→ Problem: Write out every entry below word for word, leaving nothing out.

→ Task input:
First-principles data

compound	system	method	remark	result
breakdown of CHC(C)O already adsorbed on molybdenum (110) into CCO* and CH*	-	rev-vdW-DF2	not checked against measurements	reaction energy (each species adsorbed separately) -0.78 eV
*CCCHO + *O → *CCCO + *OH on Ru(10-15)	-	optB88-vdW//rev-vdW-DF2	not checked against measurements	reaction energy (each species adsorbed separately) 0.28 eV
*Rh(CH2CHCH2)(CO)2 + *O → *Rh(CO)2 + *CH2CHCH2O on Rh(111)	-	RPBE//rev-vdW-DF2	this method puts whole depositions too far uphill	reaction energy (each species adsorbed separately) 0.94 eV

→ Solution for this task:
First-principles data

compound	system	method	remark	result
breakdown of CHC(C)O already adsorbed on molybdenum (110) into CCO* and CH*	-	rev-vdW-DF2	not checked against measurements	reaction energy (each species adsorbed separately) -0.78 eV
*CCCHO + *O → *CCCO + *OH on Ru(10-15)	-	optB88-vdW//rev-vdW-DF2	not checked against measurements	reaction energy (each species adsorbed separately) 0.28 eV
*Rh(CH2CHCH2)(CO)2 + *O → *Rh(CO)2 + *CH2CHCH2O on Rh(111)	-	RPBE//rev-vdW-DF2	this method puts whole depositions too far uphill	reaction energy (each species adsorbed separately) 0.94 eV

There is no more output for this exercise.